> WORK REQUEST:
Everything from the line containing "Q: What does DFT-r2SCAN give for Hf2Ti2NbC3N2" through the final line of the material is to be restated word for word, and only that.

::::::::

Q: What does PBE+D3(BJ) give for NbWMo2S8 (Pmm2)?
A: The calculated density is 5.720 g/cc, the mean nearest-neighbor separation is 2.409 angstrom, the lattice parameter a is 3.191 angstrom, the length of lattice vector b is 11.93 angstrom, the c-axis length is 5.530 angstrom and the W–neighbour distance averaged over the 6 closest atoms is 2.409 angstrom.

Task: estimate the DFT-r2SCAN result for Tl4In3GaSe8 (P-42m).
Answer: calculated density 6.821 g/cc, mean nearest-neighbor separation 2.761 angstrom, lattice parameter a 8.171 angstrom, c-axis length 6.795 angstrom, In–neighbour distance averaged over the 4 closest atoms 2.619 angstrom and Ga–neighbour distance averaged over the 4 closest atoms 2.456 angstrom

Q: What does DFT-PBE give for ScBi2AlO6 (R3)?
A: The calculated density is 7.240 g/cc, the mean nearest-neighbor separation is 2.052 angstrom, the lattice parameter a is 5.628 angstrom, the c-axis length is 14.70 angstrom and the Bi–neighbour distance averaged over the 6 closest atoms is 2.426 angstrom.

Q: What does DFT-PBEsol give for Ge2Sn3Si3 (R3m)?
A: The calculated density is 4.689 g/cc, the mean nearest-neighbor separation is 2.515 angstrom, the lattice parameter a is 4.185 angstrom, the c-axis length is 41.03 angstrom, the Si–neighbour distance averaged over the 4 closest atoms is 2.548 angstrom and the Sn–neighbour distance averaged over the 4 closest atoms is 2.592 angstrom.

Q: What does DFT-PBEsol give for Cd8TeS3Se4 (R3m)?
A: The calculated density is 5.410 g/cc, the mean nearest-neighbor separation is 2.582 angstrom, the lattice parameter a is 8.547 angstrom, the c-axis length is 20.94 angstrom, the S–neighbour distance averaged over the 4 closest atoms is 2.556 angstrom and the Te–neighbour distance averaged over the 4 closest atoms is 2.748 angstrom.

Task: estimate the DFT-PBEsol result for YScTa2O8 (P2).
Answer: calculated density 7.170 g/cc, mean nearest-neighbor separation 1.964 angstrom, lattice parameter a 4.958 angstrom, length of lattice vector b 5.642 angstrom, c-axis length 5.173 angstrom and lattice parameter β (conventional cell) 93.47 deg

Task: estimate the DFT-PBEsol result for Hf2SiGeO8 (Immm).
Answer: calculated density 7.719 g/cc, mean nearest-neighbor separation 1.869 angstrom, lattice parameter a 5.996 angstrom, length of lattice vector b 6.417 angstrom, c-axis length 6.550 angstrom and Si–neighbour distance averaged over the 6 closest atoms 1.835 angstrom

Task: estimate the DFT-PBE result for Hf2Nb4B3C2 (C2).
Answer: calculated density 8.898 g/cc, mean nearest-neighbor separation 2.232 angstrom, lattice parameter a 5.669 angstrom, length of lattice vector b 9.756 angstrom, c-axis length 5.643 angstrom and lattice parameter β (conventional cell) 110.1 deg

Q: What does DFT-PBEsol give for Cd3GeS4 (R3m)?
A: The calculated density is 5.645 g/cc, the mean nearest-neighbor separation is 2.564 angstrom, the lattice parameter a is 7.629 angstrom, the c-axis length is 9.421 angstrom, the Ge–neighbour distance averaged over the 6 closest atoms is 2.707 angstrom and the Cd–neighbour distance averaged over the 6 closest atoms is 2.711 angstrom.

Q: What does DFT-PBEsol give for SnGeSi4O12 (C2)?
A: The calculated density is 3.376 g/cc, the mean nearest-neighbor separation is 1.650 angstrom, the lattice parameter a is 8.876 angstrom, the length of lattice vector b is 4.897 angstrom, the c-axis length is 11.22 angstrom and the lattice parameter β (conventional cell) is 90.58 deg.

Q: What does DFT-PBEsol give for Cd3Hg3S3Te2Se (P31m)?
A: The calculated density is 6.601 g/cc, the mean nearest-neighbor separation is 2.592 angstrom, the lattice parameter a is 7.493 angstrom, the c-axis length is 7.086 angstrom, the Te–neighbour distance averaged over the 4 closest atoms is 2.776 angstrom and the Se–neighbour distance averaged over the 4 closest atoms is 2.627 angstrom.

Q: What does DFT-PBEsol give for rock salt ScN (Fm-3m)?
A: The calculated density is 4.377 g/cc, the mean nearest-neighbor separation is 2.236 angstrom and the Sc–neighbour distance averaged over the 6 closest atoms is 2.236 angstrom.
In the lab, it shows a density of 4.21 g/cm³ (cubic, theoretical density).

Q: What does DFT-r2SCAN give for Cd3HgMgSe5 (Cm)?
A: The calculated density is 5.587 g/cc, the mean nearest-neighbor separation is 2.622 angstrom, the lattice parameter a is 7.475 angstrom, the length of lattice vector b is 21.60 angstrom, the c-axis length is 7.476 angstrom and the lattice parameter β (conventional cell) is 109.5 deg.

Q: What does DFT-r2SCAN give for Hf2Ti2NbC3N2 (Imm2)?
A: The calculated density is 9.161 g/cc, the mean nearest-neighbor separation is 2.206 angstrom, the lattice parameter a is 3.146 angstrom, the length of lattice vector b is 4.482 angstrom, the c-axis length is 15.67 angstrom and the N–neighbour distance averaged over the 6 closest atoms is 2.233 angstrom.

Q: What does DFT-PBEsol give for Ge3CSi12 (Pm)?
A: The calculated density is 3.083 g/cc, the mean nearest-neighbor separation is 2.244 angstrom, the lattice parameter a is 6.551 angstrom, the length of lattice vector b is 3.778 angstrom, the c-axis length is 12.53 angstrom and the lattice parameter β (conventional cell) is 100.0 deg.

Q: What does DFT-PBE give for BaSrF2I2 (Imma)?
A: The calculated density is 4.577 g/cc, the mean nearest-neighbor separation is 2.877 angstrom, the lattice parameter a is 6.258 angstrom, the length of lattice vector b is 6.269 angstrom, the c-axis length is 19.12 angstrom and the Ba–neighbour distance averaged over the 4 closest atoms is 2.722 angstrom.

::::::::

> EXERCISE RESPONSE:
Q: What does DFT-r2SCAN give for Hf2Ti2NbC3N2 (Imm2)?
A: The calculated density is 9.161 g/cc, the mean nearest-neighbor separation is 2.206 angstrom, the lattice parameter a is 3.146 angstrom, the length of lattice vector b is 4.482 angstrom, the c-axis length is 15.67 angstrom and the N–neighbour distance averaged over the 6 closest atoms is 2.233 angstrom.

Q: What does DFT-PBEsol give for Ge3CSi12 (Pm)?
A: The calculated density is 3.083 g/cc, the mean nearest-neighbor separation is 2.244 angstrom, the lattice parameter a is 6.551 angstrom, the length of lattice vector b is 3.778 angstrom, the c-axis length is 12.53 angstrom and the lattice parameter β (conventional cell) is 100.0 deg.

Q: What does DFT-PBE give for BaSrF2I2 (Imma)?
A: The calculated density is 4.577 g/cc, the mean nearest-neighbor separation is 2.877 angstrom, the lattice parameter a is 6.258 angstrom, the length of lattice vector b is 6.269 angstrom, the c-axis length is 19.12 angstrom and the Ba–neighbour distance averaged over the 4 closest atoms is 2.722 angstrom.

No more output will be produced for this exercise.